*REQUIRED WORK*: From the top of the entries below through the line containing "of 0.00 eV.", return every line exactly as written, please, and stop there.

[Stored data]
'''

the interface of GaAs₀.₈₇₅P₀.₁₂₅ with In₀.₀₆₂₅Al₀.₉₃₇₅As on a (001) InP substrate was studied in ML-HSE06 + spin-orbit coupling (remark: this method failed a lab check), where its conduction band offset of In₀.₀₆₂₅Al₀.₉₃₇₅As with respect to GaAs₀.₈₇₅P₀.₁₂₅ equals 0.37 eV.

the interface of In₀.₆₂₅Ga₀.₃₇₅P₀.₁₈₇₅Sb₀.₈₁₂₅ with AlSb on a (001) ZnTe substrate was studied in ML-HSE06 + spin-orbit coupling (remark: this method failed a lab check), where its conduction band offset of AlSb with respect to In₀.₆₂₅Ga₀.₃₇₅P₀.₁₈₇₅Sb₀.₈₁₂₅ equals 0.71 eV.

Within ML-HSE06 + spin-orbit coupling, InAs0.75P0.25/In0.75Al0.0625Ga0.1875As on InP(001) (remark: this method failed a lab check) is found to have a conduction band offset of In₀.₇₅Al₀.₀₆₂₅Ga₀.₁₈₇₅As with respect to InAs₀.₇₅P₀.₂₅ of 0.01 eV.

In0.5Ga0.5As/In0.25Ga0.75As on InP(001) was studied in ML-HSE06 + spin-orbit coupling (remark: this method failed a lab check), where its conduction band offset of In₀.₂₅Ga₀.₇₅As with respect to In₀.₅Ga₀.₅As equals 0.04 eV.

Within ML-HSE06 + spin-orbit coupling, the interface of Si₀.₀₃₁₂₅Ge₀.₉₆₈₇₅ with Ge on a (001) AlP₀.₃₁₂₅Sb₀.₆₈₇₅ substrate (remark: this method failed a lab check) is found to have a conduction band offset of Ge with respect to Si₀.₀₃₁₂₅Ge₀.₉₆₈₇₅ of 0.00 eV.

Within ML-HSE06 + spin-orbit coupling, the interface of GaAs₀.₆₈₇₅P₀.₃₁₂₅ with GaAs on a (001) GaP₀.₆₂₅Sb₀.₃₇₅ substrate (remark: this method failed a lab check) is found to have a conduction band offset of GaAs with respect to GaAs₀.₆₈₇₅P₀.₃₁₂₅ of -0.17 eV.

the interface of AlAs₀.₆₂₅Sb₀.₃₇₅ with GaAs₀.₆₂₅Sb₀.₃₇₅ on a (110) InP substrate was studied in ML-HSE06 + spin-orbit coupling (remark: this method failed a lab check), where its conduction band offset of GaAs₀.₆₂₅Sb₀.₃₇₅ with respect to AlAs₀.₆₂₅Sb₀.₃₇₅ equals -0.50 eV.

Within ML-HSE06 + spin-orbit coupling, Al0.25Ga0.75Sb/In0.25Ga0.75As0.1875Sb0.8125 on GaSb(001) (remark: this method failed a lab check) is found to have a conduction band offset of In₀.₂₅Ga₀.₇₅As₀.₁₈₇₅Sb₀.₈₁₂₅ with respect to Al₀.₂₅Ga₀.₇₅Sb of -0.50 eV.

Within ML-HSE06 + spin-orbit coupling, the interface of Zn₀.₅₆₂₅Cd₀.₄₃₇₅Se with In₀.₂₅Al₀.₇₅As on a (001) AlAs₀.₀₆₂₅Sb₀.₉₃₇₅ substrate (remark: this method failed a lab check) is found to have a conduction band offset of In₀.₂₅Al₀.₇₅As with respect to Zn₀.₅₆₂₅Cd₀.₄₃₇₅Se of 0.48 eV.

'''

*EXERCISE RESPONSE*:
the interface of GaAs₀.₈₇₅P₀.₁₂₅ with In₀.₀₆₂₅Al₀.₉₃₇₅As on a (001) InP substrate was studied in ML-HSE06 + spin-orbit coupling (remark: this method failed a lab check), where its conduction band offset of In₀.₀₆₂₅Al₀.₉₃₇₅As with respect to GaAs₀.₈₇₅P₀.₁₂₅ equals 0.37 eV.

the interface of In₀.₆₂₅Ga₀.₃₇₅P₀.₁₈₇₅Sb₀.₈₁₂₅ with AlSb on a (001) ZnTe substrate was studied in ML-HSE06 + spin-orbit coupling (remark: this method failed a lab check), where its conduction band offset of AlSb with respect to In₀.₆₂₅Ga₀.₃₇₅P₀.₁₈₇₅Sb₀.₈₁₂₅ equals 0.71 eV.

Within ML-HSE06 + spin-orbit coupling, InAs0.75P0.25/In0.75Al0.0625Ga0.1875As on InP(001) (remark: this method failed a lab check) is found to have a conduction band offset of In₀.₇₅Al₀.₀₆₂₅Ga₀.₁₈₇₅As with respect to InAs₀.₇₅P₀.₂₅ of 0.01 eV.

In0.5Ga0.5As/In0.25Ga0.75As on InP(001) was studied in ML-HSE06 + spin-orbit coupling (remark: this method failed a lab check), where its conduction band offset of In₀.₂₅Ga₀.₇₅As with respect to In₀.₅Ga₀.₅As equals 0.04 eV.

Within ML-HSE06 + spin-orbit coupling, the interface of Si₀.₀₃₁₂₅Ge₀.₉₆₈₇₅ with Ge on a (001) AlP₀.₃₁₂₅Sb₀.₆₈₇₅ substrate (remark: this method failed a lab check) is found to have a conduction band offset of Ge with respect to Si₀.₀₃₁₂₅Ge₀.₉₆₈₇₅ of 0.00 eV.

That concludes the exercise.